» **WORK ITEM**
Scan the data below and copy each line where "group" occurs.

Stored data:
Task: estimate the ML-HSE06 with spin-orbit coupling where it matters result for Cr8O21 (space group P1).
Answer: average electron effective mass 13.6 m_0

Task: estimate the ML-r2SCAN+U result for SrV(SbO4)2 (space group P-3m1).
Answer: average electron effective mass 3.3 m_0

## Zn2GeSiP4 (I-42m)
ML-r2SCAN results
Debye temperature Θ_D based on the mean phonon frequency ⟨ω⟩: 510 K

## DyWN3 (P21/m)
ML-r2SCAN results
Debye temperature Θ_D based on the mean phonon frequency ⟨ω⟩: 737 K

## KSbF6 (potassium hexafluoroantimonate) (R-3)
ML-r2SCAN results
Debye temperature Θ_D based on the mean phonon frequency ⟨ω⟩: 533 K

## AlFe6Ge6 (P6/mmm)
ML-r2SCAN results
Debye temperature Θ_D based on the mean phonon frequency ⟨ω⟩: 374 K

## Ge3O (P-4m2)
ML-r2SCAN results
Debye temperature Θ_D based on the mean phonon frequency ⟨ω⟩: 427 K

## Th5Si4 (P2_1/c)
ML-r2SCAN results
Debye temperature Θ_D based on the mean phonon frequency ⟨ω⟩: 286 K

## RaThI6 (Pmma)
ML-r²SCAN+rVV10 results
Debye temperature Θ_D based on the mean phonon frequency ⟨ω⟩: 142 K

## YN (F-43m)
ML-r2SCAN results
Debye temperature Θ_D based on the mean phonon frequency ⟨ω⟩: 598 K

## BiRh (P-62m)
ML-r2SCAN results
Debye temperature Θ_D based on the mean phonon frequency ⟨ω⟩: 208 K

## PbZrS3 (Pnma)
ML-r2SCAN results
Debye temperature Θ_D based on the mean phonon frequency ⟨ω⟩: 342 K

## ZnSnSbO6 (P312)
ML-r2SCAN results
Debye temperature Θ_D based on the mean phonon frequency ⟨ω⟩: 657 K

## CaVAsO6 (P4_2nm)
ML-r²SCAN+U results
Debye temperature Θ_D based on the mean phonon frequency ⟨ω⟩: 771 K

## Co35SiB14P9 (I4/mcm)
ML-r2SCAN results
Debye temperature Θ_D based on the mean phonon frequency ⟨ω⟩: 621 K

## CaVP4O12 (C2/c)
ML-r2SCAN results
Debye temperature Θ_D based on the mean phonon frequency ⟨ω⟩: 996 K

## Cs3Nb2Br9 (P6_3/mmc)
ML-r²SCAN+rVV10 results
Debye temperature Θ_D based on the mean phonon frequency ⟨ω⟩: 205 K

## Ca2Zn5Si8O22(OH)2 (C2/m)
ML-r2SCAN results
Debye temperature Θ_D based on the mean phonon frequency ⟨ω⟩: 1039 K

## Ga4Sb3P (I-42m)
ML-r²SCAN+rVV10 results
Debye temperature Θ_D based on the mean phonon frequency ⟨ω⟩: 327 K

## C6H8B2O4 (P-1)
ML-r²SCAN+rVV10 results
Debye temperature Θ_D based on the mean phonon frequency ⟨ω⟩: 2153 K

## SrCu(TeO3)2 (Cmc2_1)
ML-r2SCAN results
Debye temperature Θ_D based on the mean phonon frequency ⟨ω⟩: 605 K

## Ga4N3As (I-42m)
ML-r²SCAN+rVV10 results
Debye temperature Θ_D based on the mean phonon frequency ⟨ω⟩: 661 K

## Ga12Si3Sn2 (Im-3m)
ML-r2SCAN results
Debye temperature Θ_D based on the mean phonon frequency ⟨ω⟩: 272 K

## Sr4AlTaO8 (Cmmm)
ML-r2SCAN results
Debye temperature Θ_D based on the mean phonon frequency ⟨ω⟩: 605 K

## C8H9F8Ge4MgSb (P4/nmm)
ML-r²SCAN+rVV10 results
Debye temperature Θ_D based on the mean phonon frequency ⟨ω⟩: 1461 K

## Cs2NiPd(CN)6 (Fm-3m)
ML-r2SCAN results
Debye temperature Θ_D based on the mean phonon frequency ⟨ω⟩: 970 K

crystal  symmetry  theory  estimated band gap [eV]
CeAc$_2$NiO$_6$  No. 12  ML-HSE06  3.32
KFeW$_2$O$_8$  No. 164  ML-HSE06  4.11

Machine-learning estimates for known or invented materials.

Within ML-r²SCAN+rVV10, BaNaSb<sub>3</sub> (C2/m) is found to have a plasma frequency of 1.58 eV.

Mg<sub>2</sub>LaLi (P4<sub>2</sub>/mmc) was studied in ML-r2SCAN, where its plasma frequency equals 3.00 eV.

Within ML-r2SCAN, Fe<sub>2</sub>Si (P-62m) is found to have a plasma frequency of 3.37 eV.

Ir<sub>4</sub>Zn<sub>6</sub>Al<sub>2</sub>Sc (I4/mmm) was studied in ML-r2SCAN, where its plasma frequency equals 4.18 eV.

» **YOUR SOLUTION**
Task: estimate the ML-HSE06 with spin-orbit coupling where it matters result for Cr8O21 (space group P1).
Task: estimate the ML-r2SCAN+U result for SrV(SbO4)2 (space group P-3m1).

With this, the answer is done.